Problem details: State how many lines in the listing below include the word "glass". Give nothing but the number.

*** Opening of Information shown ***

Computed values

amorphous-phase InGaZnO$_4$, Ga atom (bonded to 4 O; to 5 O without the defect; 3.77 Å from the defect) at an O vacancy holding one H (charge -1; as H on metal; the missing O was bonded to 1 In and 3 Zn; nearest metals In at 1.4 Å, Zn at 2.2 Å, Zn at 2.4 Å, Zn at 3.0 Å and In at 3.2 Å) by LAK on r²SCAN geometries (remark: such values missed their lab check; a learned potential made the glass; metals trap two of the electrons, and in HSE06 such forms are almost never as stable as charge +1; includes a lasting rearrangement of the glass) -> quadrupole interaction constant C_Q of the ⁷¹Ga nucleus 27.8 MHz
amorphous SiO2 with 4.1 OH per nm², reaction O-[C5H13O2Si]* + RuCp2 → O-Ru(C5H5)* + [C5H13O2Si]C5H5 (RuCp2 = bis(cyclopentadienyl)ruthenium) at a full inhibitor layer of trimethoxy(propyl)silane (bound by Si(nPr)(OMe)3 + H* → SiC5H13O2* + CH4O; 2.8 per nm²), 1.45 nm² cell, gas at 10 Pa by transition-state theory on optB88-vdW//r²SCAN+rVV10 (remark: not checked against measurements; from a constrained structure, not a true saddle; one patch of a glass that a learned potential made; the final products' energy is unknown; the slab has a lower form; with estimated vibrations) -> log10 of the net turnover frequency in s⁻¹ at 150 °C, neglecting competing reactions -55.0, log10 of the net turnover frequency in s⁻¹ at 250 °C, neglecting competing reactions -44.7, log10 of the net turnover frequency in s⁻¹ at 350 °C, neglecting competing reactions -37.6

DFT results

| Compound | Case | Functional | Remark | Result |
|---|---|---|---|---|
| In-doped rocksalt ZnO with In on 4.17% of cation sites and charge-compensating cation vacancies on 2.08% | cell and ions relaxed to zero stress, single Zn45In2O48 SQS cell | LDA | not checked against measurements | unit-cell dimension a 4.228 Å |
| the gas-phase reaction Al(tBu)3 → Al(tBu)2 + tBu | - | CCSD(T)//PBE0-D3(BJ) | not checked against measurements | ΔH_diss(298 K) of the bond 281.2 kJ mol⁻¹ |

*** Close of Information shown ***

Exercise result: 2